WHAT TO DO -> Print, please, the line that contains "Within PBE, TaAlO4" and each line after it to the end of the entries, unchanged and with nothing else.

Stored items
++++++++++++++++++++

DFT results

Ti13Ni2 [P-1] by DFT-PBEsol → B_0 125 GPa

DFT results

| Crystal | Space group | Theory | Result |
|---|---|---|---|
| YbPuSi2O7 | C2 | r2SCAN+U | magnitude of the Yb spin magnetic moment with spin-orbit coupling 0.60 μ_B; magnitude of the Pu spin magnetic moment with spin-orbit coupling 4.01 μ_B |
| TlMnF6 | P-1 | r2SCAN+U | magnitude of the Mn spin magnetic moment with spin-orbit coupling 3.29 μ_B |
| PbCrVO5 | C2/c | r2SCAN+U | magnitude of the Cr spin magnetic moment with spin-orbit coupling 2.33 μ_B |
| V3Te4 | P6_3/m | r2SCAN+rVV10 | magnitude of the V spin magnetic moment with spin-orbit coupling 2.09 μ_B |
| Pt2MnIn | I4/mmm | r²SCAN | magnitude of the Pt spin magnetic moment with spin-orbit coupling 0.16 μ_B; magnitude of the Mn spin magnetic moment with spin-orbit coupling 4.11 μ_B; total spin magnetization with SOC 4.41 μB per formula unit |
| Hf3VRu2 | P4/mmm | r²SCAN | magnitude of the V spin magnetic moment with spin-orbit coupling 2.38 μ_B |
| FrFeF3 | C2/m | r2SCAN+U | magnitude of the Fe spin magnetic moment with spin-orbit coupling 3.47 μ_B |
| K3AcNp2S6 | C2/m | r2SCAN+rVV10 | magnitude of the Np spin magnetic moment with spin-orbit coupling 3.52 μ_B; total spin magnetization with SOC 7.74 μB per formula unit |
| LiUSb2S6 | P2_1/c | r2SCAN+rVV10 | magnitude of the U spin magnetic moment with spin-orbit coupling 1.10 μ_B |
| Li2CaPaS4 | I-4m2 | r²SCAN | magnitude of the Pa spin magnetic moment with spin-orbit coupling 0.79 μ_B; total spin magnetization with SOC 0.92 μB per formula unit |
| K2NaNpO4 | P2/m | r2SCAN+U | magnitude of the Np spin magnetic moment with spin-orbit coupling 1.63 μ_B; total spin magnetization with SOC 1.90 μB per formula unit |
| Mn2Pt2O7 | Fd-3m | r2SCAN+U | magnitude of the Mn spin magnetic moment with spin-orbit coupling 3.94 μ_B; total spin magnetization with SOC 8.03 μB per formula unit |
| Na2Pa2USe6 | C2/m | r2SCAN+rVV10 | magnitude of the Pa spin magnetic moment with spin-orbit coupling 1.00 μ_B; magnitude of the U spin magnetic moment with spin-orbit coupling 2.44 μ_B |
| Cs2KCmI6 | Fm-3m | r2SCAN+rVV10 | size of the spin moment μ_S per curium atom with spin-orbit interaction included 6.64 μ_B; total spin magnetization with SOC 6.84 μB per formula unit |
| CsAcMnTe3 | P2_1/m | r2SCAN+rVV10 | magnitude of the Mn spin magnetic moment with spin-orbit coupling 4.30 μ_B |
| MnSb4O12 | P1 | r2SCAN+U | magnitude of the Mn spin magnetic moment with spin-orbit coupling 2.55 μ_B |
| PbNi2ScO6 | R3 | r2SCAN+U | magnitude of the Ni spin magnetic moment with spin-orbit coupling 1.46 μ_B; total spin magnetization with SOC 3.00 μB per formula unit |
| Sr2YOsO6 | P21/c | r²SCAN | magnitude of the Os spin magnetic moment with spin-orbit coupling 1.33 μ_B |
| CsAgPuCl6 | P-31c | r2SCAN+U | magnitude of the Pu spin magnetic moment with spin-orbit coupling 3.70 μ_B; total spin magnetization with SOC 3.86 μB per formula unit |
| NiPuBr6 | C2/m | r2SCAN+U+rVV10 | magnitude of the Ni spin magnetic moment with spin-orbit coupling 1.63 μ_B; magnitude of the Pu spin magnetic moment with spin-orbit coupling 3.87 μ_B |
| K2Pt3PuO12 | R-3m | r²SCAN | magnitude of the Pt spin magnetic moment with spin-orbit coupling 0.24 μ_B; magnitude of the Pu spin magnetic moment with spin-orbit coupling 1.10 μ_B; total spin magnetization with SOC 3.60 μB per formula unit |
| ScNi4Ir | F-43m | r²SCAN | magnitude of the Ni spin magnetic moment with spin-orbit coupling 0.58 μ_B; magnitude of the Ir spin magnetic moment with spin-orbit coupling 0.42 μ_B; total spin magnetization with SOC 2.24 μB per formula unit |
| Rb3NaPu2Se6 | C2/m | r2SCAN+rVV10 | magnitude of the Pu spin magnetic moment with spin-orbit coupling 3.98 μ_B |
| CrHfN | P4/nmm | r²SCAN | magnitude of the Cr spin magnetic moment with spin-orbit coupling 1.88 μ_B |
| crystal | theory | calculated band gap [eV] |
|---|---|---|
| pseudowollastonite-type SrSiO₃ | r²SCANh | 6.21 |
First-principles data

Hf3S3Se2Te [P3m1], Sb_Te center, on 1 of 4 sublattice sites | PET-OMat-S (machine-learned potential) (remark: doubtful: it includes the strain energy of another functional's geometry) | substitution energy E_sub 1.2 eV
GaSH [P1], P_S center (site 1 of 2), on 1 of 8 sublattice sites | BEEF-vdW (remark: doubtful: it includes the strain energy of another functional's geometry) | substitution energy E_sub 2.0 eV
## TaNO (I41md), -0.75% biaxial strain in the (001) plane
r2SCAN meta-GGA results
frequency of the lowest Γ-point optical mode (negative values denote imaginary frequencies): 105.1 1/cm
average high-frequency dielectric constant: 6.665
directionally averaged long-wavelength refractive index: 2.582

Simulation summary

formula & symmetry & case & functional & remark & theoretical band gap [eV] \\
\hline
(100) Pt$_5$Au$_4$ surface & I4/mmm & t$_{film}$ = 8.5 Å & vdW-DF3-opt2 & - & 0.00 \\
Ba3CaTe2Se2 & Cmmm & - & r2SCAN meta-GGA & - & 2.05 \\
(110) Nb$_3$V surface & Fm$\bar{3}$m & t$_{film}$ = 4.5 Å & HLE17 & - & 0.00 \\
TaSn$_3$S$_2$Se$_6$ & P2/m & - & HSE06+D3(BJ) & - & 0.00 \\
NbAsO$_5$ & P4/n & - & HSE06 hybrid DFT & - & 5.16 \\
(101) V$_5$Pt$_4$Ni surface & P4/mmm & t$_{film}$ = 7.9 Å & HSE06 hybrid DFT & - & 0.00 \\
(11$\bar{2}$0) La$_2$Sc$_3$ surface & R$\bar{3}$m & t$_{film}$ = 3.4 Å & HSEsol & - & 0.00 \\
(110) TaIr$_4$Al$_5$ surface & P4/mmm & t$_{film}$ = 8.3 Å & GGA-PBEsol & - & 0.00 \\
BeTl2GeTe4 & I-42m & (001) surface, 6.5 Å film & GGA-PBEsol & doubtful: the gap is so narrow that the bands may be crossed or inverted & 0.09 \\
CaTlI$_3$ & P2$_1$/m & ultrathin sheet, 4-layer slab & rVV10 & - & 2.94 \\
InSb$_3$STe$_5$ & Cm & ultrathin sheet, 2-layer slab & r2SCAN+D3(BJ) & - & 0.50 \\
(001) Pd$_4$Al surface & P2$_1$3 & t$_{film}$ = 13.2 Å & r2SCAN meta-GGA & - & 0.00 \\
Pb2HgS3 & C2/m & - & r2SCAN meta-GGA & - & 0.68 \\
MgScNi & P4/mmm & (110) surface, 6.7 Å film & HSEsol & - & 0.00 \\
Ba$_2$Ag$_2$Sn & - & (010)-oriented slab, about 13 Å thick, orientation given in the ordered crystal's axes, with zinc in place of the outermost silver & HSE06 hybrid DFT & - & 0.00 \\
InSnBi & P3m1 & (11-20) surface, 8.5 Å film & TM & - & 0.00 \\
Computed values

compound  space group  theory  result
CaZn2(031)  Imma  r2SCAN  surface energy 0.93 J/m²
ZrNbN  P4/nmm  r2SCAN+DMFT at 600 K with no U on the anions  weight of the conductivity under 0.5 eV by DMFT, as a share of the bands' 100 %; daylight transmittance of a 10 nm film by DMFT 34.7 %; solar absorptance of a metal's flat surface by DMFT 39 %; absorption coefficient at 633 nm by DMFT 67.7 per μm; reflectance at 633 nm by DMFT 61 %; paramagnet's gap in DMFT's optics 0.0 eV
MgCdZn2Se4  I-42m  DD-RSH-CAM with spin-orbit coupling  calculated excess of the least direct gap over the band gap by DD-RSH-CAM 0.00 eV
Ba2CdS3  Pnma  r2SCAN+rVV10  shear modulus 26 GPa; Young's modulus 66 GPa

First-principles data

Calculations on S migration by the interstitial mechanism in NiSi (space group Pnma) (at rest S takes a site of Ni and pushes that atom out) with r2SCAN+rVV10 on rescaled r2SCAN geometries (remark: not checked against measurements; the small cell strains the saddle, raising its energy; the barrier within one plane is at rougher settings; an unconverged hop may be higher; a lower path may have been missed) yield a classical (100) in-plane migration barrier (no ZPE) of 1.51 eV and an Em in the (100) plane (incl. r2SCAN ZPE) of 1.51 eV.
| formula | case | method | shortest bond from adsorbate C to surface Mo [Å] |
|---|---|---|---|
| CH3/Mo(110), clean surface | non-dissociative adsorption, θ = 0.89 nm⁻² | rev-vdW-DF2 | 2.29 |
Ni$_{2}$Si (Pnma, no. 62) was studied in r2SCAN meta-GGA, where its Ni-3d N(E$_{F}$) per eV per Ni atom equals 0.50 and its Si-3p N(E$_{F}$) per eV per Si atom equals 0.30.
Pd$_{8}$InGe$_{2}$ (C2/m, no. 12) was studied in r2SCAN meta-GGA, where its Pd-4d N(E$_{F}$) per eV per Pd atom equals 0.24, its In-5s N(E$_{F}$) per eV per In atom equals 0.079, its In-5p N(E$_{F}$) per eV per In atom equals 0.40, its Ge-4s N(E$_{F}$) per eV per Ge atom equals 0.072 and its Ge-4p N(E$_{F}$) per eV per Ge atom equals 0.44.
SrCo$_{2}$Zn$_{9}$ (I4$_{1}$/amd, no. 141) was studied in r2SCAN meta-GGA, where its Sr-4d N(E$_{F}$) per eV per Sr atom equals 0.60, its Co-3d N(E$_{F}$) per eV per Co atom equals 1.03 and its Zn-3d N(E$_{F}$) per eV per Zn atom equals 0.010.
La$_{6}$P$_{3}$Se$_{2}$S (C2/m, no. 12) was studied in r2SCAN+rVV10, where its La-5d N(E$_{F}$) per eV per La atom equals 0.60, its La-4f N(E$_{F}$) per eV per La atom equals 0.097, its P-3p N(E$_{F}$) per eV per P atom equals 0.064, its Se-4p N(E$_{F}$) per eV per Se atom equals 0.064 and its S-3p N(E$_{F}$) per eV per S atom equals 0.058.
Within r2SCAN meta-GGA, Ca2Pd5InAl2 (P4/mbm) is found to have a Ca-3d N(E$_{F}$) per eV per Ca atom of 0.24, a Pd-4d N(E$_{F}$) per eV per Pd atom of 0.16, an In-5s N(E$_{F}$) per eV per In atom of 0.072, an In-5p N(E$_{F}$) per eV per In atom of 0.31 and an Al-3p N(E$_{F}$) per eV per Al atom of 0.42.
Within r2SCAN+rVV10, La$_{6}$SbAs$_{3}$Se$_{2}$ (C2/m, no. 12) is found to have a Se-4p N(E$_{F}$) per eV per Se atom of 0.045.
Within r2SCAN+rVV10, Sn6As2TeS3 (C2/m) is found to have a Sn-5s N(E$_{F}$) per eV per Sn atom of 0.18, a Sn-5p N(E$_{F}$) per eV per Sn atom of 0.18, an As-4s N(E$_{F}$) per eV per As atom of 0.028, an As-4p N(E$_{F}$) per eV per As atom of 0.42, a Te-5s N(E$_{F}$) per eV per Te atom of 0.020 and a Te-5p N(E$_{F}$) per eV per Te atom of 0.27.
MoRh2Pt4 (C2/m) was studied in r2SCAN meta-GGA, where its Mo-4d N(E$_{F}$) per eV per Mo atom equals 0.67, its Rh-4d N(E$_{F}$) per eV per Rh atom equals 0.92 and its Pt-5d N(E$_{F}$) per eV per Pt atom equals 0.72.
Ti$_{2}$VCo (P4/mmm, no. 123) was studied in r2SCAN meta-GGA, where its Ti-3d N(E$_{F}$) per eV per Ti atom equals 0.96, its V-3d N(E$_{F}$) per eV per V atom equals 0.80 and its Co-3d N(E$_{F}$) per eV per Co atom equals 0.31.
Within r2SCAN+U, YCdCr2O8 (I-4m2) is found to have an Y-4d N(E$_{F}$) per eV per Y atom of 0.027, a Cd-4d N(E$_{F}$) per eV per Cd atom of 0.001, a Cr-3d N(E$_{F}$) per eV per Cr atom of 0.20 and an O-2p N(E$_{F}$) per eV per O atom of 0.041.
Within r2SCAN meta-GGA, YAsS (P4/nmm, no. 129) is found to have an Y-4d N(E$_{F}$) per eV per Y atom of 0.020, an As-4s N(E$_{F}$) per eV per As atom of 0.027, an As-4p N(E$_{F}$) per eV per As atom of 0.14 and a S-3p N(E$_{F}$) per eV per S atom of 0.008.
BiNi2Te2 (P63/mmc) was studied in r2SCAN+rVV10, where its Bi-6s N(E$_{F}$) per eV per Bi atom equals 0.058, its Bi-6p N(E$_{F}$) per eV per Bi atom equals 0.17, its Ni-3d N(E$_{F}$) per eV per Ni atom equals 0.59, its Te-5s N(E$_{F}$) per eV per Te atom equals 0.014 and its Te-5p N(E$_{F}$) per eV per Te atom equals 0.59.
Computed values

Within r2SCAN, Co2GeSi2 (P-3m1) is found to have a computed band gap of 0.00 eV.
Ti2NaO4 (Imma) was studied in r2SCAN, where its enthalpy of formation equals -2.94 eV/atom.
Within r2SCAN+U, Li2V2O9S (Fmm2) (no spin) is found to have an enthalpy of formation of -2.13 eV/atom.
Y2GeI2 (R-3m) was studied in r2SCAN+D4, where its vacuum level offset ΔE_vac between the two sides of an isolated layer equals 0.00 eV.
Within PBE, CoRuF6 (P312) is found to have a mass density of 3.30 g cm⁻³ and a cohesive energy per atom of 4.02 eV/atom.
Ga3Ir5Nb5As2 (I-4m2) was studied in r2SCAN, where its cell volume per atom equals 18.0 Å3/atom.
Within PBE, TaAlO4 (Pnc2) is found to have a mass density of 7.25 g cm⁻³, a signed distance to the hull of all other phases (positive above) of 57 meV per atom and a cohesive energy per atom of 6.88 eV/atom. In experiments on TaAlO4 (alumotantite, Pbcn), the density is 7.47 g/cm³.
SnPbS2 (Pmn2_1) was studied in HSE06, where its computed minimum direct band gap equals 0.24 eV.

compound	space group	system	method	remark	result
orthorhombic La2Ni3IrGe4	Cmm2	As-for-Ge substitution (next to 2 Ir and 2 Ni), substitution level 1/12	r²SCAN	-	substitution energy -0.29 eV
rhombohedral HfTi3C2N2	R3m	-	GGA-PBEsol	-	compression modulus 273 GPa
cubic HfNi4Au	F-43m	Li-for-Ni substitution, substitution level 1/16	HSE	-	density of states within about 0.4 eV of the Fermi energy 0.403 states/eV per atom
tetragonal CaZn2AlSi	I-4m2	-	HSE	-	density of states within about 0.2 eV of the Fermi energy 0.148 states/eV per atom
Ba2LaYSe4	P2/m	neutral Y-on-Ba antisite (site 1 of 2), 32-atom cell	r²SCAN	-	density of states within about 0.4 eV of the Fermi energy 0.440 states/eV per atom
trigonal RhPCl2	P3m1	sheet, 3 ML	optB86b-vdW	doubtful	ionisation energy 7.06 eV
hexagonal TiPd2In(10-10)	P63/mmc	3.8 Å thick	r²SCAN+SOC	doubtful: it includes the strain energy of another functional's geometry	specific surface energy 1.77 J/m2
Sc2ZrGa2	P4/mbm	-	MS1	-	density of states within about 0.4 eV of the Fermi energy 1.069 states/eV per atom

++++++++++++++++++++

RESULT ->
Within PBE, TaAlO4 (Pnc2) is found to have a mass density of 7.25 g cm⁻³, a signed distance to the hull of all other phases (positive above) of 57 meV per atom and a cohesive energy per atom of 6.88 eV/atom. In experiments on TaAlO4 (alumotantite, Pbcn), the density is 7.47 g/cm³.
SnPbS2 (Pmn2_1) was studied in HSE06, where its computed minimum direct band gap equals 0.24 eV.

compound	space group	system	method	remark	result
orthorhombic La2Ni3IrGe4	Cmm2	As-for-Ge substitution (next to 2 Ir and 2 Ni), substitution level 1/12	r²SCAN	-	substitution energy -0.29 eV
rhombohedral HfTi3C2N2	R3m	-	GGA-PBEsol	-	compression modulus 273 GPa
cubic HfNi4Au	F-43m	Li-for-Ni substitution, substitution level 1/16	HSE	-	density of states within about 0.4 eV of the Fermi energy 0.403 states/eV per atom
tetragonal CaZn2AlSi	I-4m2	-	HSE	-	density of states within about 0.2 eV of the Fermi energy 0.148 states/eV per atom
Ba2LaYSe4	P2/m	neutral Y-on-Ba antisite (site 1 of 2), 32-atom cell	r²SCAN	-	density of states within about 0.4 eV of the Fermi energy 0.440 states/eV per atom
trigonal RhPCl2	P3m1	sheet, 3 ML	optB86b-vdW	doubtful	ionisation energy 7.06 eV
hexagonal TiPd2In(10-10)	P63/mmc	3.8 Å thick	r²SCAN+SOC	doubtful: it includes the strain energy of another functional's geometry	specific surface energy 1.77 J/m2
Sc2ZrGa2	P4/mbm	-	MS1	-	density of states within about 0.4 eV of the Fermi energy 1.069 states/eV per atom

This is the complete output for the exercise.